> [WHAT THE TASK REQUIRES]: When a line of the entries contains "against", please list that line.

> [GIVEN DATA]:
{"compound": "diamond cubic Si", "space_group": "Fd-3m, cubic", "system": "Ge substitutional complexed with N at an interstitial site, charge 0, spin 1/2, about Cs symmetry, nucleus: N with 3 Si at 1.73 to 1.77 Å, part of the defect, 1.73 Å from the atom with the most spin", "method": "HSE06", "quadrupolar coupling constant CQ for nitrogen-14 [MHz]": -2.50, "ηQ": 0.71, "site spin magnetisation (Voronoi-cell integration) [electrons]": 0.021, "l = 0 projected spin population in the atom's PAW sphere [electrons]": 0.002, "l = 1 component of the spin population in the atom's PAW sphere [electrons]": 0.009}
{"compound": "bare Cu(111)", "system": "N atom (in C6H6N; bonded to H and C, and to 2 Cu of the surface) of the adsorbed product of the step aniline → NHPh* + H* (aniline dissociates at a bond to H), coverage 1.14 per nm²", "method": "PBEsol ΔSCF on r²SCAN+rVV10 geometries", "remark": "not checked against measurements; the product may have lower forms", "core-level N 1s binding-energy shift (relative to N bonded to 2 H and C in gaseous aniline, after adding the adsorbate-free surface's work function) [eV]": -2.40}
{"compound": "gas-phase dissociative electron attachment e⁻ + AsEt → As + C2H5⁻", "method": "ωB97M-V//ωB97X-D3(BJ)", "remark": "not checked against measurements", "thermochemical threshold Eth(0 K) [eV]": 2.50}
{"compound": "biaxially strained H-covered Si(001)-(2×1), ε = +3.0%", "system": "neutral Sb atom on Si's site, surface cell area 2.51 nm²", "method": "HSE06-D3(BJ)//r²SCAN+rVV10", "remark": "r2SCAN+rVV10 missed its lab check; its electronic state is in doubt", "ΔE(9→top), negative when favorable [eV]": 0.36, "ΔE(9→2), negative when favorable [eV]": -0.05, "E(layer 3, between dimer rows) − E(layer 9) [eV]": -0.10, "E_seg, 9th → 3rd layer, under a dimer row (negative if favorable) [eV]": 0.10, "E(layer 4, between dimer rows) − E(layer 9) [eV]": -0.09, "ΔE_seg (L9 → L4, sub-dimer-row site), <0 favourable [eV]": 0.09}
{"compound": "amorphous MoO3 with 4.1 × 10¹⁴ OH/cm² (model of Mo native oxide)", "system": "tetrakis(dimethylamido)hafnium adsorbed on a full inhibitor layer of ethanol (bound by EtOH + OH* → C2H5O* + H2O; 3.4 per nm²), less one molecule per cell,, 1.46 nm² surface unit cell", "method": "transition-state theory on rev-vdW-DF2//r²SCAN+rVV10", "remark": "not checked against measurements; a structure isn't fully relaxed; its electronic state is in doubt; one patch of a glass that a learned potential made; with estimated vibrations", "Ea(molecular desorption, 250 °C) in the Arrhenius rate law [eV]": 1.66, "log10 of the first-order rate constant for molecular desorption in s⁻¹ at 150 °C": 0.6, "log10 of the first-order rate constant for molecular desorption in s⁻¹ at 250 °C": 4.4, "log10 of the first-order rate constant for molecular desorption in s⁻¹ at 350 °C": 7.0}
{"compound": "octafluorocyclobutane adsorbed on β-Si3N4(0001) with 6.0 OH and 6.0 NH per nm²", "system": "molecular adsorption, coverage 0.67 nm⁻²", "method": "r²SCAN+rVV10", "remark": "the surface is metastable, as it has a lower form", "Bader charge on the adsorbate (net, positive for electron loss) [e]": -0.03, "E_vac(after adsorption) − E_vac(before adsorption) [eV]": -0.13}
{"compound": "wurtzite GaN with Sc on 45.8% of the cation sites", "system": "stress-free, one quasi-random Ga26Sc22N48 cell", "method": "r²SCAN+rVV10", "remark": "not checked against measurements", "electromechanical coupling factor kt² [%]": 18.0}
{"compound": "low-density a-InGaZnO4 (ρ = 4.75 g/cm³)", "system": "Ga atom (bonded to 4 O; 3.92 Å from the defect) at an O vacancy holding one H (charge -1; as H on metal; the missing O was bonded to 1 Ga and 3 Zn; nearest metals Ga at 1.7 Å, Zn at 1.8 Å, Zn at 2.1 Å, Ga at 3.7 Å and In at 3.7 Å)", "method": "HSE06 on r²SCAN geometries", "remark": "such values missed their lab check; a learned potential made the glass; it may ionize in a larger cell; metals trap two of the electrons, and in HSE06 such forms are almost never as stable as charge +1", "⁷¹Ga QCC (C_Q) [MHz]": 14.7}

* * *

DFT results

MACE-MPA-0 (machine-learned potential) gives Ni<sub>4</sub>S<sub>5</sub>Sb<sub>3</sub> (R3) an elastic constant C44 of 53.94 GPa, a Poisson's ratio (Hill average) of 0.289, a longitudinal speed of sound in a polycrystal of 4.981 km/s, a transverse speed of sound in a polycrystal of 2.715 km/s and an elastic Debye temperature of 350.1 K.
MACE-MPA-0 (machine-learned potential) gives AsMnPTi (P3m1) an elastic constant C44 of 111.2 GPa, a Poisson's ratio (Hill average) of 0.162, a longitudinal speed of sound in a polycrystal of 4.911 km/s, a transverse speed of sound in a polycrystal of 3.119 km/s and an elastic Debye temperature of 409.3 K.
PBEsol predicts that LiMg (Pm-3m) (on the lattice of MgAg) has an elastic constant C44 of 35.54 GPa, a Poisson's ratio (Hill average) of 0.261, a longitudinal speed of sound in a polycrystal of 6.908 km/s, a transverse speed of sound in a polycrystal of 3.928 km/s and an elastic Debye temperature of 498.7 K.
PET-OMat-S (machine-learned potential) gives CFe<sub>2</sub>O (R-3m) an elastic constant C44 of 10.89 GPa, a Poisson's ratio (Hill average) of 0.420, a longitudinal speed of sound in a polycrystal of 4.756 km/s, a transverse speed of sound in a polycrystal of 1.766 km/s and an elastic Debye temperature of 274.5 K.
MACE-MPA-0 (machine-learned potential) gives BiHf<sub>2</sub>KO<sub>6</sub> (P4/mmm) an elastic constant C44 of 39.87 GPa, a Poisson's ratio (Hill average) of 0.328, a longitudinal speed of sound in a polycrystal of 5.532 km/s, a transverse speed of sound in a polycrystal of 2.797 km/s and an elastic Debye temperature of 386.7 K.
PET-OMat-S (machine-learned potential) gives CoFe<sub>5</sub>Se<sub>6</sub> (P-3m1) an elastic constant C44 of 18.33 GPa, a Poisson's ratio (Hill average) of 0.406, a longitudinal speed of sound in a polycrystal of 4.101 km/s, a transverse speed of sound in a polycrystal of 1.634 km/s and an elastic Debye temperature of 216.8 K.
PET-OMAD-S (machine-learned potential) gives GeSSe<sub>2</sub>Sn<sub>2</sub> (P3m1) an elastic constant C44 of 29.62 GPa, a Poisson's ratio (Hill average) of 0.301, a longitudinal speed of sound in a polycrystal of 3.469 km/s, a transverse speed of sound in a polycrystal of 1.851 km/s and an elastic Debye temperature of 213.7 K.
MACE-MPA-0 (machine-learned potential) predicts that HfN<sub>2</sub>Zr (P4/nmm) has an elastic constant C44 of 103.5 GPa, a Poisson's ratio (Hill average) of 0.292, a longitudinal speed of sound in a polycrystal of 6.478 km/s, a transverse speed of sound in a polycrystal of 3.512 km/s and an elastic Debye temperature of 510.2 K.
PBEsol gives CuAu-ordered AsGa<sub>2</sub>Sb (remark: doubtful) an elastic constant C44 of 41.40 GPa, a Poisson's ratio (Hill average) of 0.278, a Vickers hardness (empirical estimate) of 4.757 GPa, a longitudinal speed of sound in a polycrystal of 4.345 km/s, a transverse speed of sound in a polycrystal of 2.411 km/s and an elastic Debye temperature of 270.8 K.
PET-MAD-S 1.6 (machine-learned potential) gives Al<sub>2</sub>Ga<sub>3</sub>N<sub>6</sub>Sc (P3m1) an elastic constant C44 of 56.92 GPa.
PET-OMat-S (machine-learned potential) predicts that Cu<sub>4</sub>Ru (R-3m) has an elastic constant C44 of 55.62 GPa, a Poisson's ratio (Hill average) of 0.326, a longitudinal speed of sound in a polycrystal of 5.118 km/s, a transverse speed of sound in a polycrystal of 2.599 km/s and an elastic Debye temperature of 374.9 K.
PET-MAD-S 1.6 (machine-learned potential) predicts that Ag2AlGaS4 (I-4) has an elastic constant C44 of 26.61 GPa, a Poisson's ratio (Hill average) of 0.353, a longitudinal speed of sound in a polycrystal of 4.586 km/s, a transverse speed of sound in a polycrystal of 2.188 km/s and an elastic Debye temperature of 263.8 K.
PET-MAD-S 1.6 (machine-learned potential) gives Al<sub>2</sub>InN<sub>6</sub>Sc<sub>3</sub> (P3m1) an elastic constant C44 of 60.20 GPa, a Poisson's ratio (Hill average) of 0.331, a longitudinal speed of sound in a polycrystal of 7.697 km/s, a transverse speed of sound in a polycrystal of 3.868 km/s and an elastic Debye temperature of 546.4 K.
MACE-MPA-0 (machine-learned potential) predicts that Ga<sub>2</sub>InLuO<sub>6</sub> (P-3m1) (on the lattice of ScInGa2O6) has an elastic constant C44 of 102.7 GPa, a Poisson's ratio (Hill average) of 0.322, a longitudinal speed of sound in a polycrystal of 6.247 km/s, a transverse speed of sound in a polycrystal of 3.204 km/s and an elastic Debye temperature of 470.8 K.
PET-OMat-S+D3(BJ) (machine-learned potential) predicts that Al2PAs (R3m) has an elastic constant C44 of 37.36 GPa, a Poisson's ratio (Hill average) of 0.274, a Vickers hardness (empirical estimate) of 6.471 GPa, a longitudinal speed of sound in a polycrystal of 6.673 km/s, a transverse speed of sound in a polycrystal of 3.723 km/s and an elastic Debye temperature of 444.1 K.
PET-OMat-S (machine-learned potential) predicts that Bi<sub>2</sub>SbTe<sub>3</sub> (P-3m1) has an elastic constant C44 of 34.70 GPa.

> [RESULT OF THIS EXERCISE]:
{"compound": "bare Cu(111)", "system": "N atom (in C6H6N; bonded to H and C, and to 2 Cu of the surface) of the adsorbed product of the step aniline → NHPh* + H* (aniline dissociates at a bond to H), coverage 1.14 per nm²", "method": "PBEsol ΔSCF on r²SCAN+rVV10 geometries", "remark": "not checked against measurements; the product may have lower forms", "core-level N 1s binding-energy shift (relative to N bonded to 2 H and C in gaseous aniline, after adding the adsorbate-free surface's work function) [eV]": -2.40}
{"compound": "gas-phase dissociative electron attachment e⁻ + AsEt → As + C2H5⁻", "method": "ωB97M-V//ωB97X-D3(BJ)", "remark": "not checked against measurements", "thermochemical threshold Eth(0 K) [eV]": 2.50}
{"compound": "amorphous MoO3 with 4.1 × 10¹⁴ OH/cm² (model of Mo native oxide)", "system": "tetrakis(dimethylamido)hafnium adsorbed on a full inhibitor layer of ethanol (bound by EtOH + OH* → C2H5O* + H2O; 3.4 per nm²), less one molecule per cell,, 1.46 nm² surface unit cell", "method": "transition-state theory on rev-vdW-DF2//r²SCAN+rVV10", "remark": "not checked against measurements; a structure isn't fully relaxed; its electronic state is in doubt; one patch of a glass that a learned potential made; with estimated vibrations", "Ea(molecular desorption, 250 °C) in the Arrhenius rate law [eV]": 1.66, "log10 of the first-order rate constant for molecular desorption in s⁻¹ at 150 °C": 0.6, "log10 of the first-order rate constant for molecular desorption in s⁻¹ at 250 °C": 4.4, "log10 of the first-order rate constant for molecular desorption in s⁻¹ at 350 °C": 7.0}
{"compound": "wurtzite GaN with Sc on 45.8% of the cation sites", "system": "stress-free, one quasi-random Ga26Sc22N48 cell", "method": "r²SCAN+rVV10", "remark": "not checked against measurements", "electromechanical coupling factor kt² [%]": 18.0}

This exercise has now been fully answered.